* **What you have to do**
In the records, find every line with the word "threshold" and copy it out.

* **Stored items**
'''
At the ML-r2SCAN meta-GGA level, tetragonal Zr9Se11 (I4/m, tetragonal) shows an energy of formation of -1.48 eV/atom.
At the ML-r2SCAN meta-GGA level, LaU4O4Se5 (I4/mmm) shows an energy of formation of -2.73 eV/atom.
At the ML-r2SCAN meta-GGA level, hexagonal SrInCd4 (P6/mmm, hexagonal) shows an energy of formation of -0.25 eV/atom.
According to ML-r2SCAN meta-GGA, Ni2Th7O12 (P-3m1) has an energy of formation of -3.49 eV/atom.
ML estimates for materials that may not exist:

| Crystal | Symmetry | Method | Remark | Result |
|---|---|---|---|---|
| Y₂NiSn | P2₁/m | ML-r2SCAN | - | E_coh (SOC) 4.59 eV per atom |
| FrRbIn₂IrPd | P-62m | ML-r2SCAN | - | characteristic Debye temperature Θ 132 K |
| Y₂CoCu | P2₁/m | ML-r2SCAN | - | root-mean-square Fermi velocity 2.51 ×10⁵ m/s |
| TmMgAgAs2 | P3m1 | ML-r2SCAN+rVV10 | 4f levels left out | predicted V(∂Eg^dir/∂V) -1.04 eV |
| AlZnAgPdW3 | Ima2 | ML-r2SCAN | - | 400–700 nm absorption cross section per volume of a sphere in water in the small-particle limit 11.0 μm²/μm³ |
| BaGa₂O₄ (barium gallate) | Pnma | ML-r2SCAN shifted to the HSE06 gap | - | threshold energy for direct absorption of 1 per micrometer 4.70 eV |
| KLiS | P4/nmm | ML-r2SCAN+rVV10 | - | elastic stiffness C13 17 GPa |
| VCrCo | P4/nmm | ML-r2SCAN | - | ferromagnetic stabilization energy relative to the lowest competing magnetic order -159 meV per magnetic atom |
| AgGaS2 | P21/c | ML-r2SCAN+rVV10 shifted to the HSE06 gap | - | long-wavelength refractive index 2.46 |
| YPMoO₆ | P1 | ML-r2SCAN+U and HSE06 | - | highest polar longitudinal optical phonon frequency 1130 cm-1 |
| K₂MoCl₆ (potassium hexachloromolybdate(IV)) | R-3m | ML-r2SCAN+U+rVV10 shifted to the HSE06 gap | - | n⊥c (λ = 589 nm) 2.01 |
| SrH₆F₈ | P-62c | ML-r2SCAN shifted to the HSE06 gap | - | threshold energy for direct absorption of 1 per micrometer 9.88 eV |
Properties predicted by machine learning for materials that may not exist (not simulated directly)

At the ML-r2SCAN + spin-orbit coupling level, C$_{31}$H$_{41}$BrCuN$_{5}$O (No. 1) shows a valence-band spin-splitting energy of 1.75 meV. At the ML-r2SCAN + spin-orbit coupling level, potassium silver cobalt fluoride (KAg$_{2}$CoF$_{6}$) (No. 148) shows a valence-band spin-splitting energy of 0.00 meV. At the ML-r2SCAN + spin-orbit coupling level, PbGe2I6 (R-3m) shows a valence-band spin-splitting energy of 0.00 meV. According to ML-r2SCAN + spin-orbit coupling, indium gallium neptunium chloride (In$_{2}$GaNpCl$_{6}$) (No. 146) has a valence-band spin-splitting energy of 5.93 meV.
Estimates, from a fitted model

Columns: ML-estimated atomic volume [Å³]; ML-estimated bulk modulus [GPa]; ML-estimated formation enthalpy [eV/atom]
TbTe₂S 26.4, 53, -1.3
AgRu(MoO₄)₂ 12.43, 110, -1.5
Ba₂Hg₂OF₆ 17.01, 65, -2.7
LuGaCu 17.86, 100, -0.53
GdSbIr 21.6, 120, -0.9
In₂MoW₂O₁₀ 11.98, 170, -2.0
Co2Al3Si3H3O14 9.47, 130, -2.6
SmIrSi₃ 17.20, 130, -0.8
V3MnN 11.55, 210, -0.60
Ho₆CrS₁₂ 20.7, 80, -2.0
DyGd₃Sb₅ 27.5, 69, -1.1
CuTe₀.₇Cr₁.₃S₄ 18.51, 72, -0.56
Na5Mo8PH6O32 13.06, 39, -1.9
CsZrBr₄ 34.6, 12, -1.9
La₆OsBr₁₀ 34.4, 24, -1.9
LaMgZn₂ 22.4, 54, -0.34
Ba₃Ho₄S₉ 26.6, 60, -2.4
'''
* **Your solution**
| BaGa₂O₄ (barium gallate) | Pnma | ML-r2SCAN shifted to the HSE06 gap | - | threshold energy for direct absorption of 1 per micrometer 4.70 eV |
| SrH₆F₈ | P-62c | ML-r2SCAN shifted to the HSE06 gap | - | threshold energy for direct absorption of 1 per micrometer 9.88 eV |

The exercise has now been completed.